**WHAT IS REQUIRED**
In the listing below, locate the line that contains "Al vacancy, Al-rich" and the line that contains "averaged lattice thermal". Restate word for word those two lines and every line between them, and nothing else.

**DATASET RECORDS**
Compound, Symmetry, Functional, Remark, Result
(130)-oriented Ti₃GaC surface, "Cmcm, No. 63", an ML model of the study of adsorption in HSE06 (starting from r2SCAN's structures), -, adsorption energy of Cl by HSE06 -2.68 eV
monolayer WSSe (S side down) in contact with Ir (100), -, ML-r2SCAN+rVV10, -, unrelaxed work of separation 1.65 J/m²
Ba₂GaTaO₆, "P2₁/c, No. 14", ML-DFT-r2SCAN, -, mean electron mass 1.51 electron masses
(112)-oriented ScZr₂Pt surface, "Cmcm, No. 63", ML-DFT-r2SCAN, -, surface energy 1.66 J/m²
C₂₈H₃₀O₂N₈Se₈Te₄, "P1̄, No. 2", ML-HSE06+D3, -, estimated band gap 1.00 eV
dialuminium titanium pentaoxide (Al₂TiO₅), "Pbam, No. 55", ML-DFT-r2SCAN, -, estimated band gap 2.88 eV
Al(Mn) alloy at 800 K, -, ML-DFT-r2SCAN, -, free energy of segregation to grain boundaries -0.09 eV
PbZr₀.₇₅Sn₀.₂₅O₃/PbZr₀.₂₅Ge₀.₇₅O₃ interface on La₀.₅Y₀.₅ScO₃(001), -, an ML model of a dielectric-dependent hybrid with spin–orbit coupling, this method failed a lab check, electron barrier from the first layer into the second -0.20 eV
Mg₈Hg₃RuS₁₂, "P1, No. 1", ML-r2SCANh, -, estimated band gap 1.46 eV
"SiHfAlLaOxNy glass (Si:Hf:Al:La = 42:28:24:6, O:N = 87:13)", -, ML-r2SCAN+rVV10, a learned potential made the glass, Young's modulus 113 GPa
"R3̄m SrCN₂ (112̄0) on P6₃mc ZnO (0001)B, lattice match 2", -, ML-r2SCAN+rVV10, this method failed a lab check, work of separation 1.40 J/m²
Sr₄In₃F₁₇, "P1, No. 1", ML-DFT-r2SCAN, -, estimated band gap 5.35 eV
- junction between β-Ga2O3 and β-AlGaO3, pseudomorphic on β-Al1.25In0.25Ga0.5O3(010): an ML model of a dielectric-dependent hybrid + spin-orbit coupling (remark: this method failed a lab check) valence band offset Ev(first layer) − Ev(second layer) 0.01 eV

# Estimates from a network trained on simulations for possibly hypothetical materials (not first-principles results)

Compound  Space group  System  Theory  ΔE_f [eV]
Zr6Mn8Al3Tl9Ru4  Cmmm, No. 65  neutral vacancy on the Tl sublattice, Tl-rich  ML-r2SCAN meta-GGA  0.8
Sc6Al4Ga9  P3m1  neutral Al vacancy, Al-rich  ML-r2SCAN meta-GGA  0.8
La2YScS6  P2_1/c, No. 14  neutral vacancy on the S sublattice, S-rich  ML-r2SCAN meta-GGA  4.6
Rb2Os3O5Cl7  C2/c  neutral O vacancy, O-rich  ML-r2SCAN meta-GGA  3.7
LiCaHfH6  Fmmm, No. 69  neutral vacancy on the Li sublattice, Li-rich  ML-r2SCAN meta-GGA  1.3
BaZrF6  R-3  neutral Ba vacancy, Ba-rich  ML-r2SCAN meta-GGA  15.8
C5H6N2  P2_12_12_1, No. 19  neutral vacancy on the C sublattice, C-rich  ML-r2SCAN meta-GGA  0.2
PdW  Amm2, No. 38  neutral vacancy on the Pd sublattice, Pd-rich  ML-r2SCAN meta-GGA  2.2
Ca5Au2Sb  I4/mcm, No. 140  neutral vacancy on the Ca sublattice, Ca-rich  ML-r2SCAN meta-GGA  1.2
Gd2ScO2  I4/mmm, No. 139  neutral vacancy on the O sublattice, O-rich  ML-r2SCAN+rVV10  6.8
Gd5Ru2O12  C2/m, No. 12  neutral vacancy on the Gd sublattice, Gd-rich  ML-r2SCAN meta-GGA  12.3
RbBiTe2  P-3m1  neutral Bi vacancy, Bi-rich  ML-r2SCAN+rVV10  3.1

{"compound": "MgPb3S4", "space_group": "I-43m", "system": "temperature: 300", "method": "ML-DFT-r2SCAN", "directionally averaged lattice thermal conductivity κl at 300 K for a monoisotopic composition (Peierls–Boltzmann equation, r2SCAN) [W/m-K]": 1.06}
{"compound": "β-Al1.25In0.25Ga0.5O3/β-Al0.25Ga1.75O3 on β-Ga2O3(001)", "method": "an ML model of a dielectric-dependent hybrid with spin–orbit coupling", "remark": "this method failed a lab check", "conduction band lineup (β-Al0.25Ga1.75O3 measured from β-Al1.25In0.25Ga0.5O3) [eV]": -0.46}
{"compound": "Pt6Zn20Mn4Ca15", "space_group": "P6/mmm", "method": "ML-DFT-r2SCAN", "bare plasma frequency ωpl [eV]": 2.67}
{"compound": "Zr6C2N", "space_group": "P63/m", "method": "ML-r2SCAN+rVV10", "bare plasma frequency ωpl [eV]": 2.50}
{"compound": "CuKSe2", "space_group": "P4/mbm", "system": "(111) slab, from the bulk band edges", "method": "ML-DFT-HSE06", "valence band maximum below the vacuum level [eV]": 5.07}
{"compound": "amorphous Ti82Cu18 oxynitride with 39% N", "method": "ML-r2SCAN+rVV10", "remark": "a learned potential made the glass", "energy of formation from the elements [eV per atom]": -2.28}
{"compound": "GaTlCs6Sb4", "space_group": "Cm", "method": "ML-DFT-r2SCAN", "bulk modulus K [GPa]": 10.9}
{"compound": "Nb", "space_group": "Im-3m", "system": "Ir at infinite dilution", "method": "ML-DFT-r2SCAN", "heat of solution ΔH_sol from the pure element [eV]": -1.84}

Compound & Space group & Theory & Result \\
\hline
KY$_3$SiS$_7$ & P6$_3$, #173 & ML-hybrid DFT (HSE06) & electronic dielectric constant 5.60 \\
BiSbCl$_6$ & Ia$\bar{3}$d, #230 & ML-DFT (r2SCAN) & ε$_∞$ (r2SCAN) 4.07 \\
potassium aluminium tungstate & R$\bar{3}$m, #166 & ML-DFT (r2SCAN) & ε$_∞$ (r2SCAN) 2.76 \\
zinc metatitanate & Imma, #74 & ML-hybrid DFT (HSE06) & electronic dielectric constant 4.81 \\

Estimates from a network trained on simulations (not simulated directly).

ML-r²SCAN+rVV10 gives Ba1 In2 K2 Se6 Si1 (space group P-1, triclinic) a formation energy of -1.18 eV/atom.

ML-r²SCAN+rVV10 gives KTbS2 (space group R-3m) a formation energy of -2.22 eV/atom.

ML-r²SCAN+rVV10 gives C4H8N10O4 (space group P21/c) a formation energy of -0.13 eV/atom.

ML-r²SCAN0 gives barium titanium copper oxide (Ba4Ti4Cu6O21) (space group Pmmm, orthorhombic) a formation energy of -2.17 eV/atom.

ML-r²SCAN+U predicts that copper nickel osmium sulfide (Cu4NiOs7S24) (space group P-3m1, trigonal) has a formation energy of -0.33 eV/atom.

ML-HSEsol predicts that rubidium zirconium oxide (RbZr3O6) (space group P-1, triclinic) has a formation energy of -3.26 eV/atom.

ML-r²SCAN predicts that intermetallic Sc2Cu3Rh8Au3 (space group C2/m, monoclinic) has a formation energy of -0.28 eV/atom.

ML-r²SCAN+rVV10 gives Ce1 Cs1 Ge1 S5 (space group Ama2, orthorhombic) a formation energy of -1.28 eV/atom.

ML-r²SCAN predicts that SrAu6Ga2 (space group C2/m) has a formation energy of -0.35 eV/atom.

ML-r²SCAN predicts that thulium silver antimonide (Tm3Ag3Sb4) (space group I-43d, cubic) has a formation energy of -0.66 eV/atom.

ML-r²SCAN+rVV10 gives Rb2PuI2Cl4 (space group C2/m) a formation energy of -1.98 eV/atom.

ML-r²SCANh predicts that Ca2 N1 O3 P1 (space group Pnma, orthorhombic) has a formation energy of -2.64 eV/atom.

ML-r²SCAN+rVV10 predicts that strontium yttrium scandium sulfide (Sr3YScS6) (space group P2_13, cubic) has a formation energy of -2.39 eV/atom.

ML-B3LYP gives zirconium titanium tin carbide (ZrTiSnC) (space group P-3m1, trigonal) a formation energy of -0.82 eV/atom.

ML-HSE gives Cd3InAlO6 (space group R3m) a formation energy of -1.59 eV/atom.

ML-GGA-PBEsol predicts that titanium molybdenum nitride (Ti3MoN5) (space group Cm, monoclinic) has a formation energy of -1.42 eV/atom.

ML-r²SCAN+rVV10 gives Cl3 Cs1 F1 Ga1 O3 S1 (space group P1, triclinic) a formation energy of -1.77 eV/atom.

ML-r²SCAN predicts that intermetallic RuMnPd (space group Cmcm, orthorhombic) has a formation energy of -0.15 eV/atom.

ML-r²SCAN predicts that Al3 Fe2 Mn2 Si5 Y3 (space group Pmm2, orthorhombic) has a formation energy of -0.52 eV/atom.

ML-r²SCAN gives Sc3Ru2ZrGe2 (space group Cmcm) a formation energy of -0.73 eV/atom.

ML-r²SCAN predicts that cadmium cerium protactinium phosphide (Cd2CePaP4) (space group P2/m, monoclinic) has a formation energy of -0.89 eV/atom.

ML-r²SCAN+rVV10 gives calcium lanthanum indium nitride (Ca2LaInN) (space group P4/mmm, tetragonal) a formation energy of -0.91 eV/atom.

ML-r²SCAN gives Al1 As4 Cd1 Ga1 Si1 (space group P222_1, orthorhombic) a formation energy of -0.34 eV/atom.

ML-GGA-PBEsol predicts that scandium yttrium telluride (ScYTe) (space group F-43m, cubic) has a formation energy of -0.76 eV/atom.

ML-r²SCAN+rVV10 predicts that ordered Sr1.5Ca0.5Si (space group C2/m, monoclinic) has a formation energy of -0.40 eV/atom.

ML-r²SCAN+rVV10 gives Sr2Ca2H5N (space group I-42m) a formation energy of -0.74 eV/atom.

ML-r²SCAN+U gives Gd1 Mg1 O12 Pa1 Ti3 Tl2 (space group C2/m, monoclinic) a formation energy of -3.07 eV/atom.

ML-r²SCAN predicts that intermetallic Ba6NiAg (space group P-31c, trigonal) has a formation energy of -0.03 eV/atom.

ML-r²SCAN predicts that Gd8Pd7CO28 (space group R-3c) has a formation energy of -2.04 eV/atom.

ML-HSE predicts that CaTeO4 (space group Cmmm) has a formation energy of -1.71 eV/atom.

ML-r²SCAN predicts that intermetallic Mg4Zn4CuIr (space group P-6m2, hexagonal) has a formation energy of -0.19 eV/atom.

ML-HSE gives nickel tungsten sulfide (Ni2W9S27) (space group P-62m, hexagonal) a formation energy of -0.66 eV/atom.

**ANSWER**
Sc6Al4Ga9  P3m1  neutral Al vacancy, Al-rich  ML-r2SCAN meta-GGA  0.8
La2YScS6  P2_1/c, No. 14  neutral vacancy on the S sublattice, S-rich  ML-r2SCAN meta-GGA  4.6
Rb2Os3O5Cl7  C2/c  neutral O vacancy, O-rich  ML-r2SCAN meta-GGA  3.7
LiCaHfH6  Fmmm, No. 69  neutral vacancy on the Li sublattice, Li-rich  ML-r2SCAN meta-GGA  1.3
BaZrF6  R-3  neutral Ba vacancy, Ba-rich  ML-r2SCAN meta-GGA  15.8
C5H6N2  P2_12_12_1, No. 19  neutral vacancy on the C sublattice, C-rich  ML-r2SCAN meta-GGA  0.2
PdW  Amm2, No. 38  neutral vacancy on the Pd sublattice, Pd-rich  ML-r2SCAN meta-GGA  2.2
Ca5Au2Sb  I4/mcm, No. 140  neutral vacancy on the Ca sublattice, Ca-rich  ML-r2SCAN meta-GGA  1.2
Gd2ScO2  I4/mmm, No. 139  neutral vacancy on the O sublattice, O-rich  ML-r2SCAN+rVV10  6.8
Gd5Ru2O12  C2/m, No. 12  neutral vacancy on the Gd sublattice, Gd-rich  ML-r2SCAN meta-GGA  12.3
RbBiTe2  P-3m1  neutral Bi vacancy, Bi-rich  ML-r2SCAN+rVV10  3.1

{"compound": "MgPb3S4", "space_group": "I-43m", "system": "temperature: 300", "method": "ML-DFT-r2SCAN", "directionally averaged lattice thermal conductivity κl at 300 K for a monoisotopic composition (Peierls–Boltzmann equation, r2SCAN) [W/m-K]": 1.06}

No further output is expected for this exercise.